Task goal: For the listing that follows, report how many lines contain the string "cell", giving the number alone.
━━━━━ Supplied data ━━━━━
Relaxed crystal structures

Ti2TaS6 (P-31m), relaxed in r2SCAN+rVV10:
{"group": "P-31m", "cell": {"a": 5.879, "c": 5.824}, "sites": [["Ta", "1a", 0, 0, 0], ["Ti", "2c", "1/3", "2/3", 0], ["S", "6k", 0.335, 0, 0.2487]]}

TaMoS (P4/nmm), relaxed in PBE:
{"group": "P4/nmm", "origin": 2, "cell": {"a": 3.279, "c": 9.957}, "sites": [["Mo", "2c", 0.25, 0.25, 0.0726], ["Ta", "2c", 0.25, 0.25, 0.7647], ["S", "2c", 0.25, 0.25, 0.3407]]}

TaMoS (P4/nmm), relaxed in PBE:
{"group": "P4/nmm", "origin": 2, "cell": {"a": 3.228, "c": 10.69}, "sites": [["Ta", "2c", 0.25, 0.25, 0.0778], ["Mo", "2c", 0.25, 0.25, 0.7665], ["S", "2c", 0.25, 0.25, 0.3333]]}

Ta3NbS2 (P4mm), relaxed in r2SCAN+rVV10:
{"group": "P4mm", "cell": {"a": 3.316, "c": 9.218}, "sites": [["Ta", "1a", 0, 0, 0.084], ["Ta", "1b", 0.5, 0.5, 0.9146], ["Nb", "1b", 0.5, 0.5, 0.2733], ["Ta", "1a", 0, 0, 0.7294], ["S", "1a", 0, 0, 0.3729], ["S", "1b", 0.5, 0.5, 0.624]]}

TaNbS (P4mm), relaxed in r2SCAN+rVV10:
{"group": "P4mm", "cell": {"a": 3.322, "c": 9.262}, "sites": [["Ta", "1a", 0, 0, 0.0835], ["Nb", "1b", 0.5, 0.5, 0.9164], ["Nb", "1b", 0.5, 0.5, 0.2722], ["Ta", "1a", 0, 0, 0.7333], ["S", "1a", 0, 0, 0.3716], ["S", "1b", 0.5, 0.5, 0.6284]]}

TaNbS (P4/nmm), relaxed in r2SCAN+rVV10:
{"group": "P4/nmm", "origin": 2, "cell": {"a": 3.326, "c": 18.448}, "sites": [["S", "2c", 0.25, 0.25, 0.0639], ["Nb", "2c", 0.25, 0.25, 0.8868], ["Ta", "2c", 0.25, 0.25, 0.2081], ["Nb", "2c", 0.25, 0.25, 0.7082], ["Ta", "2c", 0.25, 0.25, 0.3836], ["S", "2c", 0.25, 0.25, 0.564]]}

Ta2MoS6 (P63/mcm), relaxed in PBE:
{"group": "P6_3/mcm", "cell": {"a": 5.712, "c": 13.782}, "sites": [["Mo", "2a", 0, 0, 0.25], ["Ta", "4c", "1/3", "2/3", 0.25], ["S", "12k", 0.3281, 0, 0.1371]]}

TaNb2S6 (P-31m), relaxed in PBE:
{"group": "P-31m", "cell": {"a": 5.853, "c": 6.722}, "sites": [["Ta", "1a", 0, 0, 0], ["Nb", "2c", "1/3", "2/3", 0], ["S", "6k", 0.331, 0, 0.2288]]}

TiTa2S6 (P-31m), relaxed in PBE:
{"group": "P-31m", "cell": {"a": 5.87, "c": 6.786}, "sites": [["Ti", "1a", 0, 0, 0], ["Ta", "2c", "1/3", "2/3", 0], ["S", "6k", 0.3304, 0, 0.2209]]}

TaNb2S6 (P-31m), relaxed in r2SCAN+rVV10:
{"group": "P-31m", "cell": {"a": 5.842, "c": 5.93}, "sites": [["Ta", "1a", 0, 0, 0], ["Nb", "2c", "1/3", "2/3", 0], ["S", "6k", 0.3306, 0, 0.2571]]}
━━━━━
Output: 10